- **EXERCISE PROMPT**: Nothing in the data may be altered, so output all of it exactly.

+ + + + + + +

At the MACE-MPA-0 (machine-learned potential) level, Cu3RbOSe [P3m1] shows a bulk modulus of 22 GPa.
At the r2SCAN meta-GGA level, MgHgSeTe [P3m1] shows a volume of 31.2 Å³/atom.
At the MACE-MPA-0 (machine-learned potential) level, PtNiCo2Ca4N4 [Fmmm] shows a volume of 15.4 Å³/atom.
According to HSE12+SOC, CuRu7 [Fm-3m] (remark: doubtful) has a density of states within about 0.2 eV of the Fermi level of 0.894 states/eV per atom.
At the SCAN+rVV10 level, MoVP2 [P-3m1] shows a volume of 13.6 Å³/atom.
According to HSEsol, Cr3Sr2As2O2 [I-4m2] (under biaxial strain of -1% in the (001) plane) has a net magnetic moment of 0.35 μB/atom.
At the HSE06 hybrid DFT level, MnSr2O3 [C2/m] shows a computed band gap of 0.00 eV.
According to DD-RSH-CAM, ordered Sc0.25Al0.75N [Pm] ((100) in-plane biaxial strain of +3%, no out-of-plane cell relaxation) has a computed smallest direct gap of 4.840 eV.
At the PET-OMat-S (machine-learned potential) level, Hg5Mg2STe6 [R3m] shows a lowest optical phonon at the zone centre (negative if imaginary) of 13.85 cm⁻¹.
At the N12 level, AlGa3N3As [Cm] shows a computed band gap of 0.00 eV.
At the r2SCAN meta-GGA level, RuNiCaSi2 [I-4m2] shows a volume of 15.9 Å³/atom.
According to DFT (PBEsol), WHfGe2Si2 [P4mm] has a phonon-limited resistivity at 300 K of 21.3 μΩ cm.
At the HSE06 hybrid DFT level, CoAuO2 [P63/mmc] shows a computed band gap of 1.44 eV.
According to SCAN, ordered RhCd0.5Hg1.5 [Cmmm] (+3% uniaxial strain parallel to [010]) has a density of states within about 0.2 eV of the Fermi level of 0.384 states/eV per atom.
At the HSE06 hybrid DFT level, RbCs2AsF6 [Fm-3m] shows a computed band gap of 5.75 eV.
According to r2SCAN meta-GGA, Rb2AgInI4 [P2/m] has a mean distance from the Ag site to its 6 nearest neighbours of 3.228 Å.
According to DFT (PBEsol), Al2IrRhBa [I-4m2] has a formation energy of -0.58 eV/atom.
According to N12, AlIn2P2As [P3m1] ((0001) in-plane biaxial strain of +1%, no out-of-plane cell relaxation) has a computed band gap of 1.17 eV.
At the DFT (PBEsol) level, AlFeCuMo [P4mm] shows a volume of 12.5 Å³/atom.
According to DFT (PBEsol), ordered Si0.25Ge0.75C [Pm] (remark: doubtful: the cell and its end members may not have kept one structure) has an energy of mixing from SiC and GeC in the Ama2 structure of 28.98 meV/atom.
According to DFT (PBEsol), 4H-elemental silver [P63/mmc] (+1.2% uniaxial strain parallel to [11-20]) (remark: without LO-TO splitting) has a highest zone-center phonon frequency of 180 cm-1.
According to PET-OMAD-S (machine-learned potential), ordered Hf0.5Zr0.5O2 [Cmmm] (under an applied pressure of 3 GPa) has a volume of 12.4 Å³/atom.
According to DFT (PBEsol), AlRuBiLaO6 [R3] (under an applied pressure of 12 GPa) (remark: without LO-TO splitting) has a highest zone-center phonon frequency of 770 cm-1.
At the r2SCAN meta-GGA level, Ge13C [I-4m2] (under biaxial strain of +2% in the (001) plane) shows a lowest optical phonon at the zone centre (negative if imaginary) of 52.06 cm⁻¹.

+ + + + + + +

- **SOLVED PROBLEM**:
At the MACE-MPA-0 (machine-learned potential) level, Cu3RbOSe [P3m1] shows a bulk modulus of 22 GPa.
At the r2SCAN meta-GGA level, MgHgSeTe [P3m1] shows a volume of 31.2 Å³/atom.
At the MACE-MPA-0 (machine-learned potential) level, PtNiCo2Ca4N4 [Fmmm] shows a volume of 15.4 Å³/atom.
According to HSE12+SOC, CuRu7 [Fm-3m] (remark: doubtful) has a density of states within about 0.2 eV of the Fermi level of 0.894 states/eV per atom.
At the SCAN+rVV10 level, MoVP2 [P-3m1] shows a volume of 13.6 Å³/atom.
According to HSEsol, Cr3Sr2As2O2 [I-4m2] (under biaxial strain of -1% in the (001) plane) has a net magnetic moment of 0.35 μB/atom.
At the HSE06 hybrid DFT level, MnSr2O3 [C2/m] shows a computed band gap of 0.00 eV.
According to DD-RSH-CAM, ordered Sc0.25Al0.75N [Pm] ((100) in-plane biaxial strain of +3%, no out-of-plane cell relaxation) has a computed smallest direct gap of 4.840 eV.
At the PET-OMat-S (machine-learned potential) level, Hg5Mg2STe6 [R3m] shows a lowest optical phonon at the zone centre (negative if imaginary) of 13.85 cm⁻¹.
At the N12 level, AlGa3N3As [Cm] shows a computed band gap of 0.00 eV.
At the r2SCAN meta-GGA level, RuNiCaSi2 [I-4m2] shows a volume of 15.9 Å³/atom.
According to DFT (PBEsol), WHfGe2Si2 [P4mm] has a phonon-limited resistivity at 300 K of 21.3 μΩ cm.
At the HSE06 hybrid DFT level, CoAuO2 [P63/mmc] shows a computed band gap of 1.44 eV.
According to SCAN, ordered RhCd0.5Hg1.5 [Cmmm] (+3% uniaxial strain parallel to [010]) has a density of states within about 0.2 eV of the Fermi level of 0.384 states/eV per atom.
At the HSE06 hybrid DFT level, RbCs2AsF6 [Fm-3m] shows a computed band gap of 5.75 eV.
According to r2SCAN meta-GGA, Rb2AgInI4 [P2/m] has a mean distance from the Ag site to its 6 nearest neighbours of 3.228 Å.
According to DFT (PBEsol), Al2IrRhBa [I-4m2] has a formation energy of -0.58 eV/atom.
According to N12, AlIn2P2As [P3m1] ((0001) in-plane biaxial strain of +1%, no out-of-plane cell relaxation) has a computed band gap of 1.17 eV.
At the DFT (PBEsol) level, AlFeCuMo [P4mm] shows a volume of 12.5 Å³/atom.
According to DFT (PBEsol), ordered Si0.25Ge0.75C [Pm] (remark: doubtful: the cell and its end members may not have kept one structure) has an energy of mixing from SiC and GeC in the Ama2 structure of 28.98 meV/atom.
According to DFT (PBEsol), 4H-elemental silver [P63/mmc] (+1.2% uniaxial strain parallel to [11-20]) (remark: without LO-TO splitting) has a highest zone-center phonon frequency of 180 cm-1.
According to PET-OMAD-S (machine-learned potential), ordered Hf0.5Zr0.5O2 [Cmmm] (under an applied pressure of 3 GPa) has a volume of 12.4 Å³/atom.
According to DFT (PBEsol), AlRuBiLaO6 [R3] (under an applied pressure of 12 GPa) (remark: without LO-TO splitting) has a highest zone-center phonon frequency of 770 cm-1.
At the r2SCAN meta-GGA level, Ge13C [I-4m2] (under biaxial strain of +2% in the (001) plane) shows a lowest optical phonon at the zone centre (negative if imaginary) of 52.06 cm⁻¹.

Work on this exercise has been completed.